● What you need to do
Look below for the line containing "ML-HSE06 | - | ε∞ 4.50 |" and the line containing "energy -0.50 eV |"; repeat exactly those two lines and all lines between them, and nothing else.

══ Exercise inputs ══

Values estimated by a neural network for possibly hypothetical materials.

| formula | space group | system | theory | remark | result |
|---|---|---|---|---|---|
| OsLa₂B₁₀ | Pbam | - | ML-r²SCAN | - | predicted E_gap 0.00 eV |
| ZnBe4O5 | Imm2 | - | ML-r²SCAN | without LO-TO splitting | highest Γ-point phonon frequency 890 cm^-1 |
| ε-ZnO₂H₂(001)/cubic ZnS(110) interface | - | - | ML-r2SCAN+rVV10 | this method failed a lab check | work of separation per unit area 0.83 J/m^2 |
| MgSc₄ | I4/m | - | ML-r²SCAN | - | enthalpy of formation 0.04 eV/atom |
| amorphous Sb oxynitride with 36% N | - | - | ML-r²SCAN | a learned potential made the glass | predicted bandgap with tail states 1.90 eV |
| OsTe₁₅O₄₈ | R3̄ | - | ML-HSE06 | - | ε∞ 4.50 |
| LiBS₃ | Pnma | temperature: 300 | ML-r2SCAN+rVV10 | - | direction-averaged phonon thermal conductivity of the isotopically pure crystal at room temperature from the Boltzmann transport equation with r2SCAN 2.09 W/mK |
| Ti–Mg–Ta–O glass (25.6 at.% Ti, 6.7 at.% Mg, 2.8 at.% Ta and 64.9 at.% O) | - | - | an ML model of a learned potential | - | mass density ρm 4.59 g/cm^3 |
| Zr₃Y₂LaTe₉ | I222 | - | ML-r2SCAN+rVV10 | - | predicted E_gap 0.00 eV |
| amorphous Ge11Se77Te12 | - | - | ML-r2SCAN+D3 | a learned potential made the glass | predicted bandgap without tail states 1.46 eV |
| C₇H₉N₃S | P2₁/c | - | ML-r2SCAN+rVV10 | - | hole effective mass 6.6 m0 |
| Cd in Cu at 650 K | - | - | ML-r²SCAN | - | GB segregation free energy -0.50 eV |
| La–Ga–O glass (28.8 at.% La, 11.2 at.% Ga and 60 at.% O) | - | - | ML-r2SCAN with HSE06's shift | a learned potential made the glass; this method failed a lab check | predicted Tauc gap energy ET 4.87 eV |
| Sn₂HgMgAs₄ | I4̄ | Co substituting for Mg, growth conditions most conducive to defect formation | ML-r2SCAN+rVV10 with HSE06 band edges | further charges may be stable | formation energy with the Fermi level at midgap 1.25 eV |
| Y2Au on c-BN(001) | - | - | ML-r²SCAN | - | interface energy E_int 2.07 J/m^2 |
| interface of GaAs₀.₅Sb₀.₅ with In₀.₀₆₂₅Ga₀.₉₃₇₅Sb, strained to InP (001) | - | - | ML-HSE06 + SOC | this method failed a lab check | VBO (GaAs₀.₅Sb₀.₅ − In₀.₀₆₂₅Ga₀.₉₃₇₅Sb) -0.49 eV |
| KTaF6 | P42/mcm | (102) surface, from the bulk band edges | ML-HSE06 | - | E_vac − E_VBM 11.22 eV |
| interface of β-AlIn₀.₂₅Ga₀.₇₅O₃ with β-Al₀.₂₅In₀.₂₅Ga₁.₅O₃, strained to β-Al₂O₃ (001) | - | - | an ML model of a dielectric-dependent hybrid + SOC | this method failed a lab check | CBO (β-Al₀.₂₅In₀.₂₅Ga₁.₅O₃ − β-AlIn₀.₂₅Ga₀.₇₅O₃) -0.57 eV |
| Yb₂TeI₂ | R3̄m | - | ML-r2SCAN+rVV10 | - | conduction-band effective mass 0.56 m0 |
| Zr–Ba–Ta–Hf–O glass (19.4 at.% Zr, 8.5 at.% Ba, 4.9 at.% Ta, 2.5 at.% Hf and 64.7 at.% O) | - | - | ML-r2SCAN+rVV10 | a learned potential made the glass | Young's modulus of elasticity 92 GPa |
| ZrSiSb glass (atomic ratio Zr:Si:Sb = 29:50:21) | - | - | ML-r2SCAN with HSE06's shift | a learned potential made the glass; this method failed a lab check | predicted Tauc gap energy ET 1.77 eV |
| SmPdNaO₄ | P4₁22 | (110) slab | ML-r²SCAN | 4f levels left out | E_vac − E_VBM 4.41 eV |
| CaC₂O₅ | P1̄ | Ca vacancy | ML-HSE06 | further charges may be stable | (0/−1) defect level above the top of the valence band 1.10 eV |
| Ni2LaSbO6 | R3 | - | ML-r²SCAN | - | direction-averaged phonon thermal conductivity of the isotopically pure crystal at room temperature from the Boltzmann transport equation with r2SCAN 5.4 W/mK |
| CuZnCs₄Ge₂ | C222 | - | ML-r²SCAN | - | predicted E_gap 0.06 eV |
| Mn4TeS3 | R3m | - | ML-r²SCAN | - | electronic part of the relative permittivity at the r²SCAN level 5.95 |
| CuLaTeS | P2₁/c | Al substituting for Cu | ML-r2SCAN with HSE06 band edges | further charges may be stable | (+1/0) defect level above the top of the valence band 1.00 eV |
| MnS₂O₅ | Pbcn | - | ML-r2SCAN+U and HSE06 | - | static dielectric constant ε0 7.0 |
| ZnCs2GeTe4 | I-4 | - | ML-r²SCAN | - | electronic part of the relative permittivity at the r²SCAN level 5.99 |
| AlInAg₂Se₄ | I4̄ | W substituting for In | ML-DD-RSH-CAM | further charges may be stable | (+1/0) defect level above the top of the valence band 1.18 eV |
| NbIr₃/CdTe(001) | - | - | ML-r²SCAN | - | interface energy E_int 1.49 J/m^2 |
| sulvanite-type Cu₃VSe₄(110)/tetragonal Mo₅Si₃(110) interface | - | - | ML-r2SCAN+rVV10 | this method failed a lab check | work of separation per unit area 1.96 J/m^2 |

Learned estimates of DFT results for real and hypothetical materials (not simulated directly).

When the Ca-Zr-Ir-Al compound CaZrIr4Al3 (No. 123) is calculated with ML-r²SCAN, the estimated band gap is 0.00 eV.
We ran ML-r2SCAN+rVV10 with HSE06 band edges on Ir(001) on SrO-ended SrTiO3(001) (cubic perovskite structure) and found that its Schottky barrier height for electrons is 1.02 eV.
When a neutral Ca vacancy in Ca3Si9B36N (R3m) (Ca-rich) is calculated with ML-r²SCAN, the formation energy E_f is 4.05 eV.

═══

● Response to this exercise
| OsTe₁₅O₄₈ | R3̄ | - | ML-HSE06 | - | ε∞ 4.50 |
| LiBS₃ | Pnma | temperature: 300 | ML-r2SCAN+rVV10 | - | direction-averaged phonon thermal conductivity of the isotopically pure crystal at room temperature from the Boltzmann transport equation with r2SCAN 2.09 W/mK |
| Ti–Mg–Ta–O glass (25.6 at.% Ti, 6.7 at.% Mg, 2.8 at.% Ta and 64.9 at.% O) | - | - | an ML model of a learned potential | - | mass density ρm 4.59 g/cm^3 |
| Zr₃Y₂LaTe₉ | I222 | - | ML-r2SCAN+rVV10 | - | predicted E_gap 0.00 eV |
| amorphous Ge11Se77Te12 | - | - | ML-r2SCAN+D3 | a learned potential made the glass | predicted bandgap without tail states 1.46 eV |
| C₇H₉N₃S | P2₁/c | - | ML-r2SCAN+rVV10 | - | hole effective mass 6.6 m0 |
| Cd in Cu at 650 K | - | - | ML-r²SCAN | - | GB segregation free energy -0.50 eV |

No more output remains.